** Task item **
Copy exactly the lines of the records below, and only those lines, beginning with the line that contains "molecule) 1.07 eV" and ending with the line that contains "enthalpy) 22.0 kJ/mol".

··· Given entries ···

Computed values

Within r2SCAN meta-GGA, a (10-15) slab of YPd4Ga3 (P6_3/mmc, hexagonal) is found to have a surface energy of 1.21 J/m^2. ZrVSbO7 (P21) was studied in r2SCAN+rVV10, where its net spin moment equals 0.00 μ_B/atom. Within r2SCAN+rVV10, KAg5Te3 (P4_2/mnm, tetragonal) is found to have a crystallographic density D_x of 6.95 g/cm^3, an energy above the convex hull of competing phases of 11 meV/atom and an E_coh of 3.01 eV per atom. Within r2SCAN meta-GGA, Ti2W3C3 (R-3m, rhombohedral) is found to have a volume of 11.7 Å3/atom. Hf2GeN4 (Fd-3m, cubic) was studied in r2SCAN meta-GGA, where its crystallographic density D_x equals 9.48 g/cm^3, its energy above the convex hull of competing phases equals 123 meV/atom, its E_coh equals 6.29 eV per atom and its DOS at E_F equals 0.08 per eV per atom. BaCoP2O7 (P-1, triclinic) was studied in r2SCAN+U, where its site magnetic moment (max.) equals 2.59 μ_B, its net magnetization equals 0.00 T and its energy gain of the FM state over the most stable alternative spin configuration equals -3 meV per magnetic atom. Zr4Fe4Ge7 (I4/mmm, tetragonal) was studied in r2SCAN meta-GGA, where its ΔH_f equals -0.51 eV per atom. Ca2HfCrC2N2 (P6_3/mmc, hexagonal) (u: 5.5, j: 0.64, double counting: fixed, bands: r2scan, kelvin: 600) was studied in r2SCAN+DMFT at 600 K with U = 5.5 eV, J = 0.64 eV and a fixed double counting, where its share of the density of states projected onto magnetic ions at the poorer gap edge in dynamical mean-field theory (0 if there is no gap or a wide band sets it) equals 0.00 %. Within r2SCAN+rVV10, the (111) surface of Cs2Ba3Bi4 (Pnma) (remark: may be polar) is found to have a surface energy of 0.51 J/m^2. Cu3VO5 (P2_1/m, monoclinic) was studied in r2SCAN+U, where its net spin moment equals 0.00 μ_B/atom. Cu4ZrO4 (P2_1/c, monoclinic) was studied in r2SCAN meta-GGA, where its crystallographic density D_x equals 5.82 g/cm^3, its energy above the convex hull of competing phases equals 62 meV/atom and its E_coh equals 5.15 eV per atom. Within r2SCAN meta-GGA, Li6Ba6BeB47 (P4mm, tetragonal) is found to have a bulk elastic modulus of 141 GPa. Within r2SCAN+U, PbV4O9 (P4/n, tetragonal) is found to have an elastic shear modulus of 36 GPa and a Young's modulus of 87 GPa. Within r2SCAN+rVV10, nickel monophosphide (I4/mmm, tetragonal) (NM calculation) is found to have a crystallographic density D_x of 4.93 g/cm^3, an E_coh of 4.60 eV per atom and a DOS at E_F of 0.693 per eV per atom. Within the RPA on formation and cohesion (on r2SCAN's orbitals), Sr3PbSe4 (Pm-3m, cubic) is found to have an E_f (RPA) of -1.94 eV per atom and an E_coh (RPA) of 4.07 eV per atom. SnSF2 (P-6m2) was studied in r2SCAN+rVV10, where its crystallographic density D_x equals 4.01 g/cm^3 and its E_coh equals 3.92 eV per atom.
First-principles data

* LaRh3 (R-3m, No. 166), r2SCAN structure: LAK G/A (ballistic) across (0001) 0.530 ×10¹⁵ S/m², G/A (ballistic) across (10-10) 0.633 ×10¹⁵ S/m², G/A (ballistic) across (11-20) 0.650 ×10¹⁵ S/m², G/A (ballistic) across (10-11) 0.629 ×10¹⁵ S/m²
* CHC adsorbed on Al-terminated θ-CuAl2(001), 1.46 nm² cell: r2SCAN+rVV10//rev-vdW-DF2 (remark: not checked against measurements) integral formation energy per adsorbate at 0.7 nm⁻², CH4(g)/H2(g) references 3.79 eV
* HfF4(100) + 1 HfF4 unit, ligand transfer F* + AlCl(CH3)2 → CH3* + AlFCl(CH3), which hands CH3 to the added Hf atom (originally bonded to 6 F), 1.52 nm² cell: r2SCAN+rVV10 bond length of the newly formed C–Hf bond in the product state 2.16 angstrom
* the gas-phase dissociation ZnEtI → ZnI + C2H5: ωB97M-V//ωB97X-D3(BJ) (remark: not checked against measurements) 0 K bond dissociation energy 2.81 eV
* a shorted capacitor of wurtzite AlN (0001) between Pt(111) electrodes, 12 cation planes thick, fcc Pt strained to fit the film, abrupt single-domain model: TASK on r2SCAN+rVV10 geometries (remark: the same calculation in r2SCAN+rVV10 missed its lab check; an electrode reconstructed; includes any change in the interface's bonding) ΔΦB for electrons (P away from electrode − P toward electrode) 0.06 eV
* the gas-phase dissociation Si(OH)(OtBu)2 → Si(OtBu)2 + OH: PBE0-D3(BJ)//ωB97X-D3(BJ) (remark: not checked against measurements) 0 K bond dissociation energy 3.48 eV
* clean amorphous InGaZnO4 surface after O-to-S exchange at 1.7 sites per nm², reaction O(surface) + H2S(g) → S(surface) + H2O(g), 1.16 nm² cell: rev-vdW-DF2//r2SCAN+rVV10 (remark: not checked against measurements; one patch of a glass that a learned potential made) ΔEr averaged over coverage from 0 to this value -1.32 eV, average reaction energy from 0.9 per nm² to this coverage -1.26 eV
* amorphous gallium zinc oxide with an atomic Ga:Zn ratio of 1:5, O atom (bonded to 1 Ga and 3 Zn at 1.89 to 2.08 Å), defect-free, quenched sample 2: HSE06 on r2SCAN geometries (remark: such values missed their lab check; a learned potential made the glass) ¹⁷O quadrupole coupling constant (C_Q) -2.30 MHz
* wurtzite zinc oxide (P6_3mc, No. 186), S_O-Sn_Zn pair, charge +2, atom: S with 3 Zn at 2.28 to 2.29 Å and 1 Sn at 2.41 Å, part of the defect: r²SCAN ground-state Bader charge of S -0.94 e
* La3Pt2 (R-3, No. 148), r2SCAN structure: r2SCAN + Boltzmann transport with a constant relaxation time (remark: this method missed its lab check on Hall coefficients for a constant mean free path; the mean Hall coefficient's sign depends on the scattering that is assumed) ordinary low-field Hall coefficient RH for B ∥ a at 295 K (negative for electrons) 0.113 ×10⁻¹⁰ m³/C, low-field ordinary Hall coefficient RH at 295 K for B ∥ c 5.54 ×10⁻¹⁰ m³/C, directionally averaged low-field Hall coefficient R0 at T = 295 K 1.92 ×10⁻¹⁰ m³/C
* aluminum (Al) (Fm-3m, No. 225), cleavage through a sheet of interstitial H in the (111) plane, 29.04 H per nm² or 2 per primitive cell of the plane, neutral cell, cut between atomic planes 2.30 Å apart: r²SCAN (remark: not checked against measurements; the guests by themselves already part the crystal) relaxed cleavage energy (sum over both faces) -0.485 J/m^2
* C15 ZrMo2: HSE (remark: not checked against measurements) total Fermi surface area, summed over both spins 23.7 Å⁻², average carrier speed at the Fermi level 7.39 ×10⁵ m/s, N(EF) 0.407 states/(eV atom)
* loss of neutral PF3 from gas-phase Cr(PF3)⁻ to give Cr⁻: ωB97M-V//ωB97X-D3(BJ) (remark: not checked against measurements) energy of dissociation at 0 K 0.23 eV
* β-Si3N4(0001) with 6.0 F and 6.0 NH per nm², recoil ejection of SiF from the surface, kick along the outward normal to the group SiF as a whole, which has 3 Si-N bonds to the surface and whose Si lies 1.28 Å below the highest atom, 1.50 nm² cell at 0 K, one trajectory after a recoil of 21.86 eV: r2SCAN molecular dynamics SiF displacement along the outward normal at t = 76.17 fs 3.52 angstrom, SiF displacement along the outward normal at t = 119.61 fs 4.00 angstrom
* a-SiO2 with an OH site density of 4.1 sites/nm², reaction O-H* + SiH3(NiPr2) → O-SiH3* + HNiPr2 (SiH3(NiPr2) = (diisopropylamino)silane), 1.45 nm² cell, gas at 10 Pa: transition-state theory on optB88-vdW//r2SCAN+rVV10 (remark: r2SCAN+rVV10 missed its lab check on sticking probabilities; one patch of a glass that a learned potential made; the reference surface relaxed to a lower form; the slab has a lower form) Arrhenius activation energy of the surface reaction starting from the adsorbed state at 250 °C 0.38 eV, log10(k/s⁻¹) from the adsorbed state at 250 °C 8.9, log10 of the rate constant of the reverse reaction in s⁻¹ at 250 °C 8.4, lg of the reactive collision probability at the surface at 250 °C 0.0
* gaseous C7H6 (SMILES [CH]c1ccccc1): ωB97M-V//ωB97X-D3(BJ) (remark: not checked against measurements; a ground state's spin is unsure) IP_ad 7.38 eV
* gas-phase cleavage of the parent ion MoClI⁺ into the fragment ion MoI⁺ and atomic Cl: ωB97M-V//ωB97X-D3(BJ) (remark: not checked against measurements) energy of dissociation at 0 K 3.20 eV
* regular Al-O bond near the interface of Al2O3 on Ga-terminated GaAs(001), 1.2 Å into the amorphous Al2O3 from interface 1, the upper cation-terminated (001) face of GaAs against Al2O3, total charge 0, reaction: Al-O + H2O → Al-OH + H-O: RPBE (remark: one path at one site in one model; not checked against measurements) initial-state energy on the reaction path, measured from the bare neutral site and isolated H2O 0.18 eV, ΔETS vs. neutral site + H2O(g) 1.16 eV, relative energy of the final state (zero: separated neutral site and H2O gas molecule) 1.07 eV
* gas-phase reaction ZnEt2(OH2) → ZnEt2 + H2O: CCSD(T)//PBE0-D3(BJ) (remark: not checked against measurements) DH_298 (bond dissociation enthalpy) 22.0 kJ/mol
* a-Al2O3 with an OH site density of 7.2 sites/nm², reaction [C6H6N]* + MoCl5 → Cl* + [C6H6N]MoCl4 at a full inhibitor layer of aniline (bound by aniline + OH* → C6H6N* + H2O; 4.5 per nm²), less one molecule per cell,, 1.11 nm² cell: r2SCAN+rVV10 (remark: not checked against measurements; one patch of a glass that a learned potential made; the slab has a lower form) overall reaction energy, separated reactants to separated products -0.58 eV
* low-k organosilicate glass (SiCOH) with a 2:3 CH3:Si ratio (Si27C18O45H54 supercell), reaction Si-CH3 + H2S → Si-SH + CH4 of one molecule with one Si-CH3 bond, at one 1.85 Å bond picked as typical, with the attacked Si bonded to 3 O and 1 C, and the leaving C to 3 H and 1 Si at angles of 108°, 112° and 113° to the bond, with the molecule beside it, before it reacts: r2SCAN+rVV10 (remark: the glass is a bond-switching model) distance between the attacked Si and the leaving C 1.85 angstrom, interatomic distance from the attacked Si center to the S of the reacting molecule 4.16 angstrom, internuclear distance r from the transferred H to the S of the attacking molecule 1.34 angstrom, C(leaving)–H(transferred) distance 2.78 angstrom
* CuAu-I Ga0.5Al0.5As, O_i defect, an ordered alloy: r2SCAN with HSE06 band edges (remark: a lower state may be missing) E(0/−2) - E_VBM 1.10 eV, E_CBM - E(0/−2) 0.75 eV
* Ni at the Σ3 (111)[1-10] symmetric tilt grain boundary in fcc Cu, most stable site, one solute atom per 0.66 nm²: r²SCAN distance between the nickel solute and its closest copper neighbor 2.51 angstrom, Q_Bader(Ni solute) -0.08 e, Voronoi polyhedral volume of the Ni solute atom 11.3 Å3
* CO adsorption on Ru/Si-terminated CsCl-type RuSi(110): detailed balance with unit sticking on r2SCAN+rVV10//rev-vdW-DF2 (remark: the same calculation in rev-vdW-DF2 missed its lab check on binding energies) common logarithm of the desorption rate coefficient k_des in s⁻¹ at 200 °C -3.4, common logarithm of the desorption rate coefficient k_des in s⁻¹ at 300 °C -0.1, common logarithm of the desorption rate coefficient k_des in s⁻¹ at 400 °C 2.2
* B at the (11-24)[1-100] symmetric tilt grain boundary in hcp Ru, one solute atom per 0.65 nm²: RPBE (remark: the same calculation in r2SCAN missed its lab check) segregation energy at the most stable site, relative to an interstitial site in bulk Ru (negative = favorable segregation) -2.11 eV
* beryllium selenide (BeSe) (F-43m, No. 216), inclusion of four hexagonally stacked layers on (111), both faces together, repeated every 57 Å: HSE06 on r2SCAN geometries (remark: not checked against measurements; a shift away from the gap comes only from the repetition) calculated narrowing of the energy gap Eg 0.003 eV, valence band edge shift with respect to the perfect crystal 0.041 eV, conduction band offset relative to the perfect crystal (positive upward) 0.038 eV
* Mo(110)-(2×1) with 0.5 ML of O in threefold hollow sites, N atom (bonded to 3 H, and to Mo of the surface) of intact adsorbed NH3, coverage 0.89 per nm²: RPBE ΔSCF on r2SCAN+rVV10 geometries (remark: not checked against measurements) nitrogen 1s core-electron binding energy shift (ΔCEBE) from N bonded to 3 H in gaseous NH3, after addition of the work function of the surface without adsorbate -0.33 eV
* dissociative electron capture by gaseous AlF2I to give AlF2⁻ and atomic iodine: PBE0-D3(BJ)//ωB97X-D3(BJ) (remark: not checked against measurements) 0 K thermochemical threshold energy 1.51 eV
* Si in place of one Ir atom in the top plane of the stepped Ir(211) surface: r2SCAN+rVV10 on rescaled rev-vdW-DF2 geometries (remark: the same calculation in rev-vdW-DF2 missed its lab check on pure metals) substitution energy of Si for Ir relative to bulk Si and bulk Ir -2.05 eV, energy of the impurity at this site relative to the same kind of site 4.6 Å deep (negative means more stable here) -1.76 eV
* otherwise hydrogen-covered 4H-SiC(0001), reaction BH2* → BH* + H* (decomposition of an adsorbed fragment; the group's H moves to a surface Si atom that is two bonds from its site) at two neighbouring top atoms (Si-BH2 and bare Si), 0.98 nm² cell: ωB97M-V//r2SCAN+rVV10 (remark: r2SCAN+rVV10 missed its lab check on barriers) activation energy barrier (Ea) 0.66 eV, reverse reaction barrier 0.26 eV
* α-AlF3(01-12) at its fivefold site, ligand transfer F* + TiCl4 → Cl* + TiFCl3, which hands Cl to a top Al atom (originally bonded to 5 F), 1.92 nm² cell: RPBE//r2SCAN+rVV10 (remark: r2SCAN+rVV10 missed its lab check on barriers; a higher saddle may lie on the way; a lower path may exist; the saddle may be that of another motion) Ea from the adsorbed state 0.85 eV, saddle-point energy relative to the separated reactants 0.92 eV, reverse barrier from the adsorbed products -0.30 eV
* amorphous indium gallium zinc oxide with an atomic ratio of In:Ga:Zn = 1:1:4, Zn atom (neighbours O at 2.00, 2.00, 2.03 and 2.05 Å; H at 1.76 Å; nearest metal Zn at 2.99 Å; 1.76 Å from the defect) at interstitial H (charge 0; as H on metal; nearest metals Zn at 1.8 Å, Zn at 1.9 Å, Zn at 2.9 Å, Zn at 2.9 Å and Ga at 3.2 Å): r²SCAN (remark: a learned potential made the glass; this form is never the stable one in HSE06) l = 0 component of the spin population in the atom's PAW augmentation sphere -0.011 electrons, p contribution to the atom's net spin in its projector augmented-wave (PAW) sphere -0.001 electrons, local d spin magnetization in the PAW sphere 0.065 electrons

···

** Completed task **
* regular Al-O bond near the interface of Al2O3 on Ga-terminated GaAs(001), 1.2 Å into the amorphous Al2O3 from interface 1, the upper cation-terminated (001) face of GaAs against Al2O3, total charge 0, reaction: Al-O + H2O → Al-OH + H-O: RPBE (remark: one path at one site in one model; not checked against measurements) initial-state energy on the reaction path, measured from the bare neutral site and isolated H2O 0.18 eV, ΔETS vs. neutral site + H2O(g) 1.16 eV, relative energy of the final state (zero: separated neutral site and H2O gas molecule) 1.07 eV
* gas-phase reaction ZnEt2(OH2) → ZnEt2 + H2O: CCSD(T)//PBE0-D3(BJ) (remark: not checked against measurements) DH_298 (bond dissociation enthalpy) 22.0 kJ/mol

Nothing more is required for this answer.